What you need to do = Print the records exactly as they are written.

Collected data entries =

○ ○ ○ ○ ○

DFT results

Compound & Space group & Method & Result & experimental value \\
\hline
ordered Cs0.25K0.75Li3SiO4 & I4/m & r²SCAN & density 2.91 g/cm³; cohesive energy 4.88 eV/atom & - \\
copper cadmium tin sulfide (Cu2CdSnS4) & I-4 & r²SCAN & density 4.77 g/cm³; energy above competing phases 10 meV/atom; cohesive energy 3.50 eV/atom & Cu2CdSnS4 (tetragonal, I-42m): density = 4.77 g/cm³ (X-ray density) \\
GdC2 & I4/mmm & r²SCAN & density 6.93 g/cm³; energy above competing phases 32 meV/atom; cohesive energy 6.72 eV/atom; states at Fermi level 0.26 per eV per atom & density = 6.94 g/cm³ (X-ray density) \\
theta-iron carbide & - & r²SCAN & density 7.75 g/cm³; energy above competing phases 157 meV/atom; cohesive energy 5.25 eV/atom; states at Fermi level 0.59 per eV per atom & density = 7694 kg/m³ (298 K) \\
MnRuAs2 & Pmn21 & r²SCAN & density 8.08 g/cm³; energy above competing phases 55 meV/atom; cohesive energy 4.18 eV/atom; states at Fermi level 0.47 per eV per atom & - \\
TiNb4Mo3 & Pmmm & revTPSS & density 8.86 g/cm³; states at Fermi level 1.01 per eV per atom & - \\
hexagonal zinc metatitanate & - & r2SCAN+U & density 5.18 g/cm³; energy above competing phases 11 meV/atom & density = 5.12 g/cm³ (298 K) \\
Ta5Mo & P4/mmm & r2SCAN+rVV10 & density 15.90 g/cm³; energy above competing phases 15 meV/atom; cohesive energy 8.02 eV/atom; states at Fermi level 1.04 per eV per atom & - \\
intermetallic Hf3Tc2Pd & P4/mmm & GGA-PBEsol & density 13.55 g/cm³; energy above competing phases -17 meV/atom; states at Fermi level 0.33 per eV per atom & - \\
Ca3MnV4(PO4)8 & C2/m & r2SCAN+U & density 3.35 g/cm³; energy above competing phases 7 meV/atom & - \\
ferric titanate (Fe2TiO5) & C2/c & r2SCAN+U & density 4.74 g/cm³; energy above competing phases 32 meV/atom & density = 4.81 g/cm³ (monoclinic, V3O5 type, single crystal, directly measured density, not X-ray) \\
Cu2MnAl Heusler alloy & Fm-3m & r²SCAN & density 6.74 g/cm³; energy above competing phases -5 meV/atom; cohesive energy 3.88 eV/atom; states at Fermi level 0.30 per eV per atom & density = 6.55 g/cm³ (bcc, 298 K) \\
nickel vanadium telluride Ni2VTe3 & P63/mmc & r2SCAN+rVV10 & density 7.65 g/cm³; energy above competing phases 88 meV/atom; cohesive energy 3.94 eV/atom; states at Fermi level 0.62 per eV per atom & - \\
yttrium gallium oxide Y3GaO & Cmcm & r²SCAN & density 5.55 g/cm³; energy above competing phases 36 meV/atom; cohesive energy 5.19 eV/atom; states at Fermi level 0.51 per eV per atom & - \\
Na5GaGe2 & P21/m & r²SCAN & density 2.61 g/cm³; energy above competing phases -33 meV/atom; cohesive energy 2.19 eV/atom & - \\
BaMgPb & P4/nmm & r2SCAN+rVV10 & density 6.09 g/cm³; cohesive energy 3.02 eV/atom; states at Fermi level 0.081 per eV per atom & - \\
intermetallic Sr7Ag3 & P63mc & r²SCAN & density 3.82 g/cm³; cohesive energy 2.29 eV/atom & - \\
gadolinium yttrium molybdenum oxide Gd7YMo12O48 & Cm & r²SCAN & density 4.39 g/cm³; energy above competing phases 10 meV/atom; cohesive energy 6.17 eV/atom & - \\
intermetallic ScNiSn & P-62c & r²SCAN & density 7.01 g/cm³; energy above competing phases -4 meV/atom; cohesive energy 4.63 eV/atom; states at Fermi level 0.38 per eV per atom & - \\
PbZr15O32 & P1 & r²SCAN & density 6.07 g/cm³; energy above competing phases 9 meV/atom; cohesive energy 7.29 eV/atom & - \\
hafnium molybdenum silicide Hf2Mo3Si4 & P41212 & r²SCAN & density 9.09 g/cm³; energy above competing phases 7 meV/atom; cohesive energy 6.04 eV/atom; states at Fermi level 0.48 per eV per atom & - \\
(H3O)4HfIrF12 & P-1 & r2SCAN+rVV10 & density 3.84 g/cm³; energy above competing phases 53 meV/atom; cohesive energy 4.01 eV/atom & - \\
zinc-blende aluminum arsenide & F-43m & r2SCAN+D4 & density 3.73 g/cm³; energy above competing phases -613 meV/atom & density = 3.79 g/cm³ (298 K) \\
scandium boride Sc6B & P-31m & r²SCAN & density 2.89 g/cm³; cohesive energy 4.39 eV/atom; states at Fermi level 0.666 per eV per atom & - \\
potassium aluminum telluride KAlTe2 & C2/c & r2SCAN+rVV10 & density 3.80 g/cm³; energy above competing phases 10 meV/atom; cohesive energy 3.36 eV/atom & - \\
Rb2Sr(SeO3)2 & R-3m & r2SCAN+rVV10 & density 3.15 g/cm³; energy above competing phases 63 meV/atom; cohesive energy 4.16 eV/atom & - \\
CdSnN2 & Pna21 & r²SCAN & density 6.89 g/cm³; cohesive energy 3.37 eV/atom & - \\
Sr7Cu16CoO24 & P1 & r2SCAN+U & density 5.52 g/cm³; energy above competing phases 46 meV/atom & - \\
Mg2SnO4 & P4122 & r²SCAN & density 4.76 g/cm³; energy above competing phases -11 meV/atom; cohesive energy 5.09 eV/atom & Mg2SnO4 (Fd-3m): density = 4.74 g/cm³ \\
KSnO2 & P-1 & r²SCAN & density 4.49 g/cm³; energy above competing phases 26 meV/atom; cohesive energy 4.16 eV/atom & - \\
iron nickel arsenide Fe4Ni15As & P4/mmm & r²SCAN & density 8.94 g/cm³; energy above competing phases 16 meV/atom; cohesive energy 4.69 eV/atom; states at Fermi level 0.63 per eV per atom & - \\
GeI2F2 & C2/c & r2SCAN+rVV10 & density 4.36 g/cm³; energy above competing phases 15 meV/atom; cohesive energy 3.17 eV/atom & - \\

○ ○ ○ ○ ○

Result below =
DFT results

Compound & Space group & Method & Result & experimental value \\
\hline
ordered Cs0.25K0.75Li3SiO4 & I4/m & r²SCAN & density 2.91 g/cm³; cohesive energy 4.88 eV/atom & - \\
copper cadmium tin sulfide (Cu2CdSnS4) & I-4 & r²SCAN & density 4.77 g/cm³; energy above competing phases 10 meV/atom; cohesive energy 3.50 eV/atom & Cu2CdSnS4 (tetragonal, I-42m): density = 4.77 g/cm³ (X-ray density) \\
GdC2 & I4/mmm & r²SCAN & density 6.93 g/cm³; energy above competing phases 32 meV/atom; cohesive energy 6.72 eV/atom; states at Fermi level 0.26 per eV per atom & density = 6.94 g/cm³ (X-ray density) \\
theta-iron carbide & - & r²SCAN & density 7.75 g/cm³; energy above competing phases 157 meV/atom; cohesive energy 5.25 eV/atom; states at Fermi level 0.59 per eV per atom & density = 7694 kg/m³ (298 K) \\
MnRuAs2 & Pmn21 & r²SCAN & density 8.08 g/cm³; energy above competing phases 55 meV/atom; cohesive energy 4.18 eV/atom; states at Fermi level 0.47 per eV per atom & - \\
TiNb4Mo3 & Pmmm & revTPSS & density 8.86 g/cm³; states at Fermi level 1.01 per eV per atom & - \\
hexagonal zinc metatitanate & - & r2SCAN+U & density 5.18 g/cm³; energy above competing phases 11 meV/atom & density = 5.12 g/cm³ (298 K) \\
Ta5Mo & P4/mmm & r2SCAN+rVV10 & density 15.90 g/cm³; energy above competing phases 15 meV/atom; cohesive energy 8.02 eV/atom; states at Fermi level 1.04 per eV per atom & - \\
intermetallic Hf3Tc2Pd & P4/mmm & GGA-PBEsol & density 13.55 g/cm³; energy above competing phases -17 meV/atom; states at Fermi level 0.33 per eV per atom & - \\
Ca3MnV4(PO4)8 & C2/m & r2SCAN+U & density 3.35 g/cm³; energy above competing phases 7 meV/atom & - \\
ferric titanate (Fe2TiO5) & C2/c & r2SCAN+U & density 4.74 g/cm³; energy above competing phases 32 meV/atom & density = 4.81 g/cm³ (monoclinic, V3O5 type, single crystal, directly measured density, not X-ray) \\
Cu2MnAl Heusler alloy & Fm-3m & r²SCAN & density 6.74 g/cm³; energy above competing phases -5 meV/atom; cohesive energy 3.88 eV/atom; states at Fermi level 0.30 per eV per atom & density = 6.55 g/cm³ (bcc, 298 K) \\
nickel vanadium telluride Ni2VTe3 & P63/mmc & r2SCAN+rVV10 & density 7.65 g/cm³; energy above competing phases 88 meV/atom; cohesive energy 3.94 eV/atom; states at Fermi level 0.62 per eV per atom & - \\
yttrium gallium oxide Y3GaO & Cmcm & r²SCAN & density 5.55 g/cm³; energy above competing phases 36 meV/atom; cohesive energy 5.19 eV/atom; states at Fermi level 0.51 per eV per atom & - \\
Na5GaGe2 & P21/m & r²SCAN & density 2.61 g/cm³; energy above competing phases -33 meV/atom; cohesive energy 2.19 eV/atom & - \\
BaMgPb & P4/nmm & r2SCAN+rVV10 & density 6.09 g/cm³; cohesive energy 3.02 eV/atom; states at Fermi level 0.081 per eV per atom & - \\
intermetallic Sr7Ag3 & P63mc & r²SCAN & density 3.82 g/cm³; cohesive energy 2.29 eV/atom & - \\
gadolinium yttrium molybdenum oxide Gd7YMo12O48 & Cm & r²SCAN & density 4.39 g/cm³; energy above competing phases 10 meV/atom; cohesive energy 6.17 eV/atom & - \\
intermetallic ScNiSn & P-62c & r²SCAN & density 7.01 g/cm³; energy above competing phases -4 meV/atom; cohesive energy 4.63 eV/atom; states at Fermi level 0.38 per eV per atom & - \\
PbZr15O32 & P1 & r²SCAN & density 6.07 g/cm³; energy above competing phases 9 meV/atom; cohesive energy 7.29 eV/atom & - \\
hafnium molybdenum silicide Hf2Mo3Si4 & P41212 & r²SCAN & density 9.09 g/cm³; energy above competing phases 7 meV/atom; cohesive energy 6.04 eV/atom; states at Fermi level 0.48 per eV per atom & - \\
(H3O)4HfIrF12 & P-1 & r2SCAN+rVV10 & density 3.84 g/cm³; energy above competing phases 53 meV/atom; cohesive energy 4.01 eV/atom & - \\
zinc-blende aluminum arsenide & F-43m & r2SCAN+D4 & density 3.73 g/cm³; energy above competing phases -613 meV/atom & density = 3.79 g/cm³ (298 K) \\
scandium boride Sc6B & P-31m & r²SCAN & density 2.89 g/cm³; cohesive energy 4.39 eV/atom; states at Fermi level 0.666 per eV per atom & - \\
potassium aluminum telluride KAlTe2 & C2/c & r2SCAN+rVV10 & density 3.80 g/cm³; energy above competing phases 10 meV/atom; cohesive energy 3.36 eV/atom & - \\
Rb2Sr(SeO3)2 & R-3m & r2SCAN+rVV10 & density 3.15 g/cm³; energy above competing phases 63 meV/atom; cohesive energy 4.16 eV/atom & - \\
CdSnN2 & Pna21 & r²SCAN & density 6.89 g/cm³; cohesive energy 3.37 eV/atom & - \\
Sr7Cu16CoO24 & P1 & r2SCAN+U & density 5.52 g/cm³; energy above competing phases 46 meV/atom & - \\
Mg2SnO4 & P4122 & r²SCAN & density 4.76 g/cm³; energy above competing phases -11 meV/atom; cohesive energy 5.09 eV/atom & Mg2SnO4 (Fd-3m): density = 4.74 g/cm³ \\
KSnO2 & P-1 & r²SCAN & density 4.49 g/cm³; energy above competing phases 26 meV/atom; cohesive energy 4.16 eV/atom & - \\
iron nickel arsenide Fe4Ni15As & P4/mmm & r²SCAN & density 8.94 g/cm³; energy above competing phases 16 meV/atom; cohesive energy 4.69 eV/atom; states at Fermi level 0.63 per eV per atom & - \\
GeI2F2 & C2/c & r2SCAN+rVV10 & density 4.36 g/cm³; energy above competing phases 15 meV/atom; cohesive energy 3.17 eV/atom & - \\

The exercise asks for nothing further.